Task prompt: Instruction for the data below: set down exactly the lines from the line with "ML-r2SCAN+rVV10 | 0.31 |" to the line with "Estimates, from a fitted model", inclusive, and no others.

Study material:
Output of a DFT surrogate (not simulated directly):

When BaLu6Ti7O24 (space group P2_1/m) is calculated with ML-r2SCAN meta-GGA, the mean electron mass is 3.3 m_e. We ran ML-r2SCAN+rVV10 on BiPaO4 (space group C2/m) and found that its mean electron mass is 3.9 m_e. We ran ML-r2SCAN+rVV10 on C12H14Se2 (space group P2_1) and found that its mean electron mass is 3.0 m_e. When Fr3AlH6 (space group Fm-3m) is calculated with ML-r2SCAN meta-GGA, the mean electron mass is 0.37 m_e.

--

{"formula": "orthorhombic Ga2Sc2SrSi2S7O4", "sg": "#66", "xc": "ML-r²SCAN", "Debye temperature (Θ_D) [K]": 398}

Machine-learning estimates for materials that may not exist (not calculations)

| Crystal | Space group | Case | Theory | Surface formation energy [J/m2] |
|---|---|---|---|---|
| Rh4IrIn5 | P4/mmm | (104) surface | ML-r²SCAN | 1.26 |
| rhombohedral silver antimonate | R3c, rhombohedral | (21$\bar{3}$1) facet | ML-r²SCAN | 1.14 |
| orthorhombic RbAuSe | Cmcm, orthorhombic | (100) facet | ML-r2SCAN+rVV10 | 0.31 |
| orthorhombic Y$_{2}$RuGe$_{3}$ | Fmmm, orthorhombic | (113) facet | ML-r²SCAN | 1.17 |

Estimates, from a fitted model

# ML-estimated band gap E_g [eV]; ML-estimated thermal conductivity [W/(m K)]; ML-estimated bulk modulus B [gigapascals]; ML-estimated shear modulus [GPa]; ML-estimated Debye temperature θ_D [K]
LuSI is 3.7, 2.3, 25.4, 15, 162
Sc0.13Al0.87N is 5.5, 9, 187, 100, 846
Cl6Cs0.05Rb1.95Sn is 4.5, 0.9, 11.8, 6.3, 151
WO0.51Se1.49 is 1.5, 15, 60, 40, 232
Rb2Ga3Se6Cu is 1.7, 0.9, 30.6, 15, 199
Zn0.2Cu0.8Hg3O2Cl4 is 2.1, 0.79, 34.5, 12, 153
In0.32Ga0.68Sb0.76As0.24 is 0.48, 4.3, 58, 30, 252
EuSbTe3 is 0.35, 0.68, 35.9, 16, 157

Exercise output:
| orthorhombic RbAuSe | Cmcm, orthorhombic | (100) facet | ML-r2SCAN+rVV10 | 0.31 |
| orthorhombic Y$_{2}$RuGe$_{3}$ | Fmmm, orthorhombic | (113) facet | ML-r²SCAN | 1.17 |

Estimates, from a fitted model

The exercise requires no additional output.